#### Problem to work on
Return every line from the one with "analysis -0.89 e" through the one with "the reaction Ru(Me-amd)*", inclusive, exactly as it appears below.

#### Stored data
amorphous indium gallium zinc oxide (In:Ga:Zn = 4:2:3 in atomic ratio) with interstitial hydrogen, 168-atom cell, configuration 3 by HSE06 (relaxed in HSE06) (remark: a learned potential made the glass; not checked against measurements; the RPA puts such levels lower in energy) → conduction band minimum minus the (+1/-1) transition level from the lowest formation energy over sites in each charge state (only the hydride included for -1) -0.58 eV, (+1/-1) charge transition level below the conduction band minimum, between the most stable site of each charge state -0.30 eV
hydrolytic cleavage of Si(OSiH$_{3}$)(CH$_{3}$)$_{2}$-OSiH$_{3}$ (model cluster for low-k SiOCH) at its Si–O bond with the aid of H$_{3}$PO$_{4}$ in aqueous medium, reactants plus 3 explicit H2O, etchant conc. 1 M, direct non-adduct route by r²SCAN-D4/SMD//B3LYP-D4 (remark: this method missed its lab check; the change with temperature is unreliable) → log₁₀(k$_{TST}$/s⁻¹) per bond (80 °C, [etchant] = 1 M) -3.6, log₁₀(k$_{TST}$/s⁻¹) per bond (160 °C, [etchant] = 1 M) -2.4
diffusion of the Si self-interstitial along the coincidence interface of Pnma NiSi(010) with two sheets of graphene, 4:21 interface supercell, layers twisted by 12.6°, graphene lattice strained 2.4% and 1% by RPBE+D4 (remark: the same calculation in r2SCAN missed its lab check; an idealized interface; the defect's lowest form includes an antisite, and might come apart) → E$_{seg}$ relative to the same defect in bulk NiSi (negative = bound) -3.18 eV
low-density a-InGaZnO$_{4}$ model with ρ = 4.75 g·cm⁻³, Ga atom (neighbours O at 1.80, 1.83, 1.89 and 1.91 Å; nearest metal Zn at 3.04 Å; 2.96 Å from the defect) at interstitial H (charge 0; as H on metal; nearest metals In at 1.8 Å, Ga at 3.0 Å, Ga at 3.6 Å, Zn at 3.6 Å and Zn at 4.3 Å) by LAK on r²SCAN geometries (remark: a learned potential made the glass; the structure isn't a minimum in HSE06; the isotropic part lacks core polarization; this form is never the stable one in HSE06) → ⁶⁹Ga isotropic hyperfine coupling constant -44.1 MHz, smallest-magnitude principal value of the ⁶⁹Ga hyperfine tensor -41.9 MHz, principal ⁶⁹Ga HFCC (middle in magnitude) -44.5 MHz, principal ⁶⁹Ga hyperfine coupling constant of largest magnitude -45.8 MHz
Ir(cyclo[CCH2CH2CHCHCH2CH2CH])(MeCp) adsorbed on Ir(211) by rev-vdW-DF2 (remark: some starts fell apart, so it may be short-lived) → Bader charge on the adsorbate (net) -0.23 e, work function shift on adsorption at 1 adsorbate per 1.82 nm² -1.25 eV, top harmonic vibrational frequency of the adsorbed species 3113 cm-1
a 4-layer stack of InSe in AbbA CaaC AbbA BaaB stacking, sites lettered from the bottom, anions in capitals by rev-vdW-DF2 (remark: not checked against measurements) → valence band edge E$_{v}$ relative to the vacuum above the top surface -5.639 eV, E$_{C}$ − E$_{vac}$,top -5.033 eV
a-In–Ga–Zn–O with cation ratio In:Ga:Zn = 5:1:3, In atom (neighbours O at 2.04, 2.11, 2.22 and 2.23 Å; H at 1.84 Å; nearest metal In at 3.14 Å; 1.84 Å from the defect) at an O vacancy holding one H (charge -1; as H on metal; the missing O was bonded to 2 In, 1 Ga and 1 Zn; nearest metals In at 1.8 Å, In at 1.9 Å, In at 2.7 Å, In at 3.3 Å and Ga at 3.6 Å) by DFT (r2SCAN) (remark: not checked against measurements; a learned potential made the glass; it may ionize in a larger cell; metals trap two of the electrons, and in HSE06 such forms are almost never as stable as charge +1; without the cell's charged background, about 0.2 eV higher per unit of positive charge; with the core hole its sign may differ) → initial-state In 1s core-level shift (CLS) from the mean In binding energy in the defect-free film 0.17 eV, change in the atom's initial-state In 1s binding energy on introducing the defect 0.31 eV
tantalum monophosphide (TaP) [I4$_{1}$md, tetragonal], free-standing [100] NW (diameter 1.2 nm), 24 atoms per unit cell, composition Ta$_{12}$P$_{12}$, T = 300 K, transport along the wire axis by DFT (r2SCAN) (remark: not checked against measurements; magnetic here, unlike the bulk, perhaps spuriously; functionals differ widely on its moments; not relaxed again in its lowest spin state; another spin state competes; the k-mesh may miscount a channel) → ballistic-limit conductance (chemical potential shift Δμ = -0.2 eV) 3.20 G₀, ballistic-limit conductance (chemical potential shift Δμ = -0.1 eV) 4.25 G₀, ballistic-limit conductance (chemical potential shift Δμ = +0.1 eV) 4.58 G₀, ballistic-limit conductance (chemical potential shift Δμ = +0.2 eV) 4.97 G₀
adsorbate-free Mo (110) facet, I atom (bonded to 3 Mo of the surface; one of 2 alike) of reacted SiH2I2 (split into Si (on Mo), 2 × H (on Mo) and 2 × I (on Mo)), θ = 0.89 nm⁻² by RPBE ΔSCF on r²SCAN+rVV10 geometries (remark: its lab check passed, but had no case like this; other products may be lower) → I 3d5/2 binding energy (referenced to the Fermi level, calibrated to one measured line) 620.24 eV
a-In–Ga–Zn–O with cation ratio In:Ga:Zn = 3:1:1, Ga atom (bonded to 4 O; 3.83 Å from the defect) at an O vacancy (charge 0; the missing O was bonded to 2 In and 2 Zn; nearest metals In at 1.7 Å, Zn at 2.1 Å, In at 2.2 Å, Zn at 2.6 Å and Ga at 3.2 Å) by HSE06 on r²SCAN geometries (remark: such values missed their lab check; a learned potential made the glass; the sign means little, as η is near 1) → C_Q(⁷¹Ga) 22.6 MHz
slab model of the orthorhombic Pca21 HfO$_{2}$ (111) surface (free-standing, 4 cation layers), polarized along c, with F⁻ adsorbates on the positive surface and fluorine substituted for oxygen on the negative, each at a coverage of 1 per 45 Å² by r²SCAN+rVV10 (remark: not checked against measurements) → expansion (+) or contraction (−) of the 1–2 cation layer spacing relative to bulk (numbering starts at the face the polarization points toward) 0.1 %, expansion (+) or contraction (−) of the 2–3 cation layer spacing relative to bulk (numbering starts at the face the polarization points toward) 0.1 %, expansion (+) or contraction (−) of the 3–4 cation layer spacing relative to bulk (numbering starts at the face the polarization points toward) -0.4 %
Al$_{2}$O$_{3}$/Si(001), O atom (bonded to 2 Si at 1.65 to 1.66 Å with an angle of 148°; 0.2 Å into the Si from the interface) in a stack by hybrid DFT (HSE06) (remark: one small model of the interface) → net charge on O from ground-state IAO population analysis -0.89 e
the reaction Ru(Me-amd)* + H* → Ru* + HMe-amd* on Al-terminated RuAl(100), HMe-amd: N,N'-dimethylacetamidine, Me-amd: N,N'-dimethylacetamidinate by r²SCAN+rVV10//rev-vdW-DF2 (remark: the same calculation in rev-vdW-DF2 missed its lab check; the saddle is only one stage's, and another may be higher; a lower path, on which other bonds change too, may exist; DFT didn't follow the whole path) → transition-state energy relative to the separately adsorbed reactants 1.35 eV
ScAl intermetallic [Pm$\bar{3}$m, cubic], Cl bound to the Al vacancy, Cl coordination: 1 Al + 4 Sc, incl. E$_{f}$(V_Al) vs. elemental Al, Cl source: HCl, H$_{2}$ released by RPBE on rescaled r²SCAN geometries (remark: not checked against measurements) → solution energy without ZPE correction 1.43 eV, ZPE-corrected solution energy (ZPE from r2SCAN) 1.43 eV
rhombohedral barium metatitanate, Cr substitutional on Ba (Cr$_{\mathrm{Ba}}$) by DFT (r2SCAN) → r$_{min}$(Cr–O), charge state q = +4 1.54 Å, displacement of Cr from the lattice site in charge state +4 1.25 Å, r$_{min}$(Cr–O), charge state q = +3 1.54 Å, displacement of Cr from the lattice site in charge state +3 1.20 Å, r$_{min}$(Cr–O), charge state q = +1 1.85 Å, displacement of Cr from the lattice site in charge state +1 1.01 Å
amorphous SiO$_{2}$ with 4.1 OH/nm², reaction O-[C8H11O2Si]* + HfCl4 → O-HfCl3* + [C8H11O2Si]Cl at a full inhibitor layer of trimethoxy(phenyl)silane (bound by SiPh(OMe)3 + H* → SiC8H11O2* + CH4O; 2.1 per nm²), less one molecule per cell,, in-plane cell area 1.45 nm², pressure of the gas 10 Pa by transition-state theory on ωB97M-V//r²SCAN+rVV10 (remark: not checked against measurements; one patch of a glass that a learned potential made; the reference layer relaxed to a lower form; the slab has a lower form; with estimated vibrations) → base-10 logarithm of the per-site net rate in s⁻¹ at 150 °C, assuming no competing reactions -15.3, base-10 logarithm of the per-site net rate in s⁻¹ at 250 °C, assuming no competing reactions -10.0, base-10 logarithm of the per-site net rate in s⁻¹ at 350 °C, assuming no competing reactions -8.0
indium gallium oxide (amorphous, 1 In per 2 Ga), Ga atom (neighbours O at 1.85, 1.86 and 1.89 Å; nearest metal Ga at 2.99 Å; 1.91 Å from the defect) with the most spin in its sphere at an O vacancy (charge +1; the missing O was bonded to 3 Ga; nearest metals Ga at 1.9 Å, Ga at 2.0 Å, Ga at 2.5 Å, In at 3.2 Å and Ga at 3.3 Å) by HSE06 on r²SCAN geometries (remark: a learned potential made the glass; it may ionize in a larger cell; this form is never the stable one in HSE06) → s-orbital spin population in the atom's PAW sphere 0.145 electrons, p-electron spin moment of the atom within its PAW sphere 0.111 electrons, d-orbital spin population in the atom's PAW sphere 0.005 electrons
gaseous RuCpEt(CO)2, name: dicarbonyl(cyclopentadienyl)(ethyl)ruthenium by ωB97M-V//ωB97X-D3(BJ) → Ru 4d contribution to the orbital from which the electron is removed in vertical ionisation 43 %, C 2p contribution to the orbital from which the electron is removed in vertical ionisation 41 %, O 2p contribution to the orbital from which the electron is removed in vertical ionisation 10 %, r$_{rms}$ (ionized orbital, vertical ionization) 2.0 Å
amorphous Si3N4 with 4.3 NH2 and 4.3 NH per nm², reaction N-H* + AlHMe2 → N-AlMe2* + H2 (AlHMe2 = hydridodimethylaluminium), 1.16 nm² cell, gas at 10 Pa by transition-state theory on rev-vdW-DF2//r²SCAN+rVV10 (remark: this method missed its lab check on sticking probabilities; a higher saddle may lie on the way; its edge-sharing tetrahedra may be unusually reactive; one patch of a glass that a learned potential made; the slab has a lower form) → Arrhenius activation energy at 250 °C, relative to the adsorbed state 0.59 eV, common logarithm of the forward reaction rate coefficient (per second, from the adsorbed state) at 250 °C 7.3, lg(k$_{rev}$/s⁻¹), T = 250 °C 11.0, log10 of the probability of reaction per gas-surface collision at 250 °C 0.0
Computed values

amorphous 4:2:3 indium-gallium-zinc oxide, In atom (with a share of the trapped electrons; neighbours O at 2.09, 2.16 and 2.33 Å; nearest metal Zn at 2.63 Å; 4.2 Å from the defect) at interstitial H (charge -1; as a hydroxyl; nearest metals Ga at 2.2 Å, Zn at 2.2 Å, Ga at 2.5 Å, Zn at 2.6 Å and In at 3.1 Å) by DFT-r2SCAN (remark: such values missed their lab check, which had only other elements; a learned potential made the glass; metals trap two of the electrons, and in HSE06 such forms are almost never as stable as charge +1; includes a lasting rearrangement of the glass) -> quadrupole coupling C_Q of ¹¹⁵In -418 MHz, field-gradient asymmetry η 0.47
aqueous oxidation of the Si-Sb bond of SiH2(OH)-SbH2 (a cluster model of antimony-doped silicon) by H2O2, with 3 extra water molecules treated explicitly, 1 mol L⁻¹ etchant, oxidation via a multistep mechanism by LC-ωPBE-D3(BJ)/SMD//B3LYP-D4 (remark: this method missed its lab check) -> Gibbs energy of the reactant complex relative to the separated reactants (25 °C) 24.7 kJ/mol, Gibbs energy of the first intermediate relative to the separated reactants (adduct, 25 °C) 77.4 kJ/mol, Gibbs energy of the second transition state relative to the separated reactants (Si-Sb breaks, 25 °C) 86.6 kJ/mol, Gibbs energy of the second intermediate relative to the separated reactants (with the bond broken and a new group on the center, 25 °C) 75.1 kJ/mol, Gibbs energy of the third transition state relative to the separated reactants (Sb-O forms, O-O breaks and H transfer, 25 °C) 107.4 kJ/mol, Gibbs energy of the product complex relative to the separated reactants (25 °C) -401.8 kJ/mol
gaseous Bi(OtBu), name: (tert-butoxo)bismuth by ωB97X-D3(BJ) -> zero-point energy 3.415 eV
InGaZnO₄ with an amorphous structure, In atom (neighbours O at 2.15, 2.21, 2.22 and 2.25 Å; H at 2.09 Å; nearest metal Zn at 2.97 Å; 1.85 Å from the defect) with the most spin in its sphere at an O vacancy holding one H (charge 0; as H on metal; the missing O was bonded to 1 In, 1 Ga and 1 Zn; nearest metals In at 1.9 Å, Zn at 2.0 Å, Ga at 2.3 Å, In at 2.8 Å and In at 3.5 Å) by LAK on r2SCAN geometries (remark: a learned potential made the glass; it may ionize in a larger cell; this form is never the stable one in HSE06) -> net s spin on the atom (in its PAW sphere) 0.109 electrons, net p spin on the atom (in its PAW sphere) 0.055 electrons, net d spin on the atom (in its PAW sphere) 0.004 electrons
interstitial N in a stack of orthorhombic Hf0.5Zr0.5O2 between W(001) electrodes with 6.0 more O per nm², site: outer electrode plane at interface 1, sheet concentration: 7.5×10¹³/cm² by DFT-HSE06 (remark: one site in one model; not checked against measurements) -> formation energy at the electrode's Fermi level (against N2 molecules) -1.68 eV
As in place of one Co atom in the top plane of the ferromagnetic Co(0001) surface by RPBE on rescaled rev-vdW-DF2 geometries (remark: the same calculation in rev-vdW-DF2 missed its lab check on pure metals) -> substitution energy (As taken from gaseous AsH3 minus 3/2 H2, Co returned to ferromagnetic solid Co) -1.67 eV, segregation energy (from the like site 4.0 Å deep, negative if this site is favored) -1.39 eV
layered hexagonal AlN co-doped with 8.33 cat% Ca and 8.33 cat% Si, held flat, Al₄₀Ca₄Si₄N₄₈ SQS supercell, one configuration, coherent with wurtzite (0001) at -2% biaxial strain by r2SCAN+rVV10 (remark: not checked against measurements) -> lattice constant a 3.078 Å, lattice constant c 4.676 Å
bare Cu(111), C atom (in C5H5; bonded to H and 2 C) of reacted MgCp2 (split into C5H5Mg (on Cu) and C5H5 (on Cu)), coverage 1.14 per nm² by r2SCAN on r2SCAN+rVV10 geometries (remark: other products may be lower) -> Bader charge of C (ground state) -0.17 e, Bader charge of C (with the core hole, counting its charge) -1.23 e, adsorbate's gain of Bader electrons with the core hole (which overstates the charge transfer) 0.67
CuAl2 in I4/mcm, free-standing 0.57 nm thick (110) film, 5 atomic layers, both faces Al-terminated and cut 1.35 Å above the next Al layer, with 4.9 Cl atoms/nm² adsorbed in an ordered layer on the top face by DFT-r2SCAN -> relaxed interlayer spacing (layers 1 and 2 from the top) 1.398 Å, relaxed interlayer spacing (layers 2 and 3 from the top) 0.647 Å, relaxed interlayer spacing (layers 3 and 4 from the top) 0.990 Å
amorphous SiO₂ surface with an OH density of 4.1 nm⁻², tetrakis(tert-butoxo)hafnium adsorbed on a full inhibitor layer of trimethoxy(propyl)silane (bound by Si(nPr)(OMe)3 + H* → SiC5H13O2* + CH4O; 2.8 per nm²), less one molecule per cell,, surface cell area 1.45 nm² by ωB97M-V//r2SCAN+rVV10 (remark: not checked against measurements; crowded by its periodic images; one patch of a glass that a learned potential made; the slab has a lower form) -> molecular adsorption energy (negative if bound) -1.14 eV
fluorinated (010) face of β-phase Ga₂O₃ in a rearranged configuration with both terminal and bridging F atoms, after adsorbing 0.7 molecules of HF per square nanometer, removal of one surface atom as GaF3(g), 1.37 nm² supercell by RPBE//r2SCAN+rVV10 (remark: not checked against measurements; a rebuilt layer, which a real surface needn't reach; an upper bound) -> removal energy (at the easiest site found, with any ligands taken from the surface) 2.08 eV
Zn in place of one Rh atom 1.2 Å below the Rh(110) surface by rev-vdW-DF2 (remark: this method missed its lab check on pure metals) -> substitution energy (Zn taken from solid Zn, Rh returned to solid Rh) -0.68 eV, segregation energy (from the like site 5.2 Å deep, negative if this site is favored) -0.21 eV
amorphous indium gallium oxide with an atomic In:Ga ratio of 3:1, Ga atom (bonded to 5 O; 2.86 Å from the defect) at interstitial H (charge +1; as a hydroxyl; nearest metals In at 2.8 Å, Ga at 2.9 Å, In at 2.9 Å, In at 3.1 Å and In at 3.1 Å) by DFT-r2SCAN (remark: such values missed their lab check; a learned potential made the glass; includes a lasting rearrangement of the glass) -> quadrupole coupling C_Q of ⁷¹Ga 7.4 MHz, field-gradient asymmetry η 0.60
excess fluorine atom in a-Ta₃₆Si₁₄N₅₀, in one cell, at the most stable site, with nearby atoms Si 1.70, Ta 2.20, N 2.45 Å away, without zero-point energy by DFT-r2SCAN (remark: not checked against measurements; a cell of the glass isn't fully settled; a learned potential made the glass) -> solution energy at the most stable site (per atom, from F2 gas) -3.87 eV
lone Fe atom on a free-standing 1H-MoS₂ sheet, one layer thick, with Re substituting for one Mo by HSE06+rVV10 on r2SCAN+rVV10 geometries (remark: not checked against measurements) -> barrier to pass through the sheet from where it lands 1.82 eV
In₂O₃ with an amorphous structure, In atom (neighbours O at 2.08, 2.13, 2.15, 2.18 and 2.20 Å; nearest metal In at 3.25 Å; 2.57 Å from the defect) at interstitial H (charge +1; as a hydroxyl; nearest metals In at 2.6 Å, In at 2.6 Å, In at 2.7 Å, In at 3.1 Å and In at 3.3 Å) by DFT-r2SCAN (remark: not checked against measurements; a learned potential made the glass; without the cell's charged background, about 0.2 eV higher per unit of positive charge; with the core hole its sign may differ) -> initial-state In 1s binding-energy shift (relative to its element's mean in the defect-free film) 0.14 eV, initial-state In 1s binding-energy shift (relative to the same atom without the defect) 0.38 eV
C-type yttrium oxide, O vacancy defect, total magnetic moment 0 μB for q = 0 and 1 μB for q = -1 by DFT-HSE06 (remark: such barriers missed their lab check, and real ones can be far lower) -> classical capture barrier from the configuration-coordinate curves (electron capture at charge 0) 0.08 eV, Marcus capture barrier (electron capture at charge 0) 0.08 eV
wurtzite ZnO in P63mc, As on O's site, neutral, 1 unpaired electron, 1e20 defects/cm³ by r2SCAN + T-matrix and Boltzmann transport (remark: this method missed its lab check; leaves out scattering by the defect's spin or reorientation) -> mean phonon-defect scattering rate from the mass change alone (1.5 THz) 0.85 ns⁻¹, mean phonon-defect scattering rate from the mass change alone (2 THz) 3.4 ns⁻¹, mean phonon-defect scattering rate from the mass change alone (3 THz) 15 ns⁻¹, mean phonon-defect scattering rate from the mass change alone (4 THz) 8.8 ns⁻¹
Li1 Rh3 in #44, at the r2SCAN equilibrium geometry, lattice constants ordered a < c < b by r2SCAN + Boltzmann transport with a constant mean free path (remark: this method missed its lab check; so anisotropic that a polycrystal's value can lie far from the mean) -> apparent carrier density from the size of the mean Hall coefficient at 295 K 6.89 ×10²² cm⁻³, Hall mobility at 295 K per nm of mean free path 1.39 cm²/(V s)
bare (100) face of TiN, bis(ethylcyclopentadienyl)ruthenium adsorbed on a full inhibitor layer of pyridine (bound by pyridine → C5H4N* + ½ H2; 4.5 per nm²), less one molecule per cell,, surface cell area 1.78 nm² by transition-state theory on r2SCAN+rVV10 (remark: not checked against measurements; its electronic state is in doubt; with estimated vibrations) -> Arrhenius activation energy of molecular desorption (250 °C) 0.55 eV, log10 of the prefactor of molecular desorption in s⁻¹ (250 °C) 18.2, log10 of the rate constant of molecular desorption in s⁻¹ (150 °C) 11.7, log10 of the rate constant of molecular desorption in s⁻¹ (250 °C) 13.0
4H-silicon carbide in #186, interstitial F complexed with C-site B, 4H polytype, charge +1, spin 1/2, on the quasi-cubic site of C, about Cs symmetry, nucleus: C with 4 Si at 1.84 to 1.91 Å, 2.92 Å from the atom with the most spin by r2SCAN on HSE06 geometries (remark: in a test radical the isotropic part was over 25% off the all-electron value) -> isotropic ¹³C hyperfine coupling a 31.0 MHz, axial ¹³C hyperfine coupling b (A∥ = a + 2b) 11.4 MHz
homogeneous gas-phase protolytic reaction between In(CH₃)₃ and N₂H₄ producing In(NH₂NH)(CH₃)₂ and CH₄ by ωB97M-V//ωB97X-D3(BJ) -> reaction enthalpy at 298 K -44.8 kJ/mol, Gibbs energy of reaction at 100 °C and 1 bar -33.6 kJ/mol, Gibbs energy of reaction at 200 °C and 1 bar -30.7 kJ/mol, Gibbs energy of reaction at 300 °C and 1 bar -28.0 kJ/mol, Gibbs energy of reaction at 400 °C and 1 bar -25.2 kJ/mol
polar orthorhombic HfO₂ (space group 29) with cation-site Mn at 6.25% and compensating O vacancies on 3.12% of the O sublattice, no applied stress, one SQS realization with cell contents Hf₃₀Mn₂O₆₂ by r2SCAN+rVV10 (remark: not checked against measurements) -> lattice constant a 5.223 Å, lattice constant b 5.011 Å, lattice constant c 5.071 Å
clean α-Al₂O₃(0001), I atom (bonded to Al of the surface) of reacted HI (split into I (on Al) and H (on O)), 0.73 nm⁻² coverage by PBEsol ΔSCF on r2SCAN+rVV10 geometries (remark: not checked against measurements; other products may be lower) -> core-level I 3d5/2 binding-energy shift (relative to I bonded to H in gaseous HI) -3.16 eV
CdSnO₃ (perovskite), space group Pnma, zero stress, pseudocubic axes with a ≤ b ≤ c by DFT-PBEsol (remark: the same calculation in r2SCAN+rVV10 missed its lab check; the gap is narrow, which makes responses unsure) -> soft-mode share of the ionic permittivity along a 0.11, soft-mode share of the ionic permittivity along b 0.11, soft-mode share of the ionic permittivity along c 0.91
silicon (100) surface in the 2×1 reconstruction with one hydrogen atom at each end of every dimer, etch step (*O)(*Si)(*SiH)SiH + HCl(g) → (*Si)(*SiH)SiHCl + *OH (HCl breaking the Si-O back bond; O inserted in one of its back bonds), cell area 1.18 nm² by r2SCAN+rVV10 -> change in the cell's outward dipole (at the transition state, from the surface before the step) -0.25 e Å, Hirshfeld charge of the reacting Si atom (at the transition state) 0.20 e, Hirshfeld charge of the reacting O atom (at the transition state) -0.20 e, Hirshfeld charge of the reacting Cl atom (at the transition state) -0.17 e, Hirshfeld charge of the reacting H atom (at the transition state) 0.13 e, change in the cell's outward dipole (with the products adsorbed, from the surface before the step) -0.13 e Å
dissociative electron attachment to gas-phase RhOBr yielding O⁻ and RhBr by CCSD(T)//ωB97X-D3(BJ) (remark: not checked against measurements; some of this molecule's thresholds have a large triples correction) -> thermochemical threshold energy at 0 K 2.52 eV
chain-C6 adsorbed on Si-terminated PtSi(011) (axes b < a < c), chain-C6: a chain of bare carbon atoms by r2SCAN+rVV10//rev-vdW-DF2 (remark: the same calculation in rev-vdW-DF2 missed its lab check) -> formation energy (against CH4(g) and H2(g)) 13.01 eV
β-silicon nitride, N-site Sb, most stable geometry for each charge state by DFT-HSE06 (remark: its two charges lie on unlike sites or axes; not checked against measurements) -> transition level above the valence band top at a hydrostatic volume change of -1.5% (+2/0) 1.848 eV, transition level above the valence band top at a hydrostatic volume change of +1.5% (+2/0) 1.963 eV, transition level above the valence band top at -2% biaxial strain in the (001) plane (+2/0) 1.439 eV, transition level above the valence band top at +2% biaxial strain in the (001) plane (+2/0) 2.390 eV, transition level above the valence band top at -1% strain under uniaxial stress along [100] in the most favourable orientation (+2/0) 1.734 eV, transition level above the valence band top at +1% strain under uniaxial stress along [100] in the most favourable orientation (+2/0) 1.889 eV
gaseous (ethyldimethylamine)trihydridoaluminium (AlH3(NEtMe2)), N atom (bonded to 3 C and Al), free molecule by HSE06 ΔSCF on r2SCAN+rVV10 geometries (remark: its lab check passed, but lacked some of these elements) -> core-level N 1s binding energy (from the vacuum level, calibrated to one measured line) 406.40 eV, core-level N 1s binding-energy shift (relative to N bonded to 3 H in gaseous NH3) 0.88 eV
gas-phase reaction Cu2(Me-amd)2 → 2 Cu(Me-amd), Me-amd: N,N'-dimethylacetamidinate by ωB97M-V//PBE0-D3(BJ) (remark: not checked against measurements; unsure, as CCSD(T) disagrees) -> dissociation enthalpy at 298 K 397.0 kJ/mol
titanium trialuminide in #139, Ti-site Ge by PBEsol on r2SCAN geometries (remark: not checked against measurements) -> solution energy (against bulk Ge and bulk Ti) 2.57 eV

#### Written solution
Al$_{2}$O$_{3}$/Si(001), O atom (bonded to 2 Si at 1.65 to 1.66 Å with an angle of 148°; 0.2 Å into the Si from the interface) in a stack by hybrid DFT (HSE06) (remark: one small model of the interface) → net charge on O from ground-state IAO population analysis -0.89 e
the reaction Ru(Me-amd)* + H* → Ru* + HMe-amd* on Al-terminated RuAl(100), HMe-amd: N,N'-dimethylacetamidine, Me-amd: N,N'-dimethylacetamidinate by r²SCAN+rVV10//rev-vdW-DF2 (remark: the same calculation in rev-vdW-DF2 missed its lab check; the saddle is only one stage's, and another may be higher; a lower path, on which other bonds change too, may exist; DFT didn't follow the whole path) → transition-state energy relative to the separately adsorbed reactants 1.35 eV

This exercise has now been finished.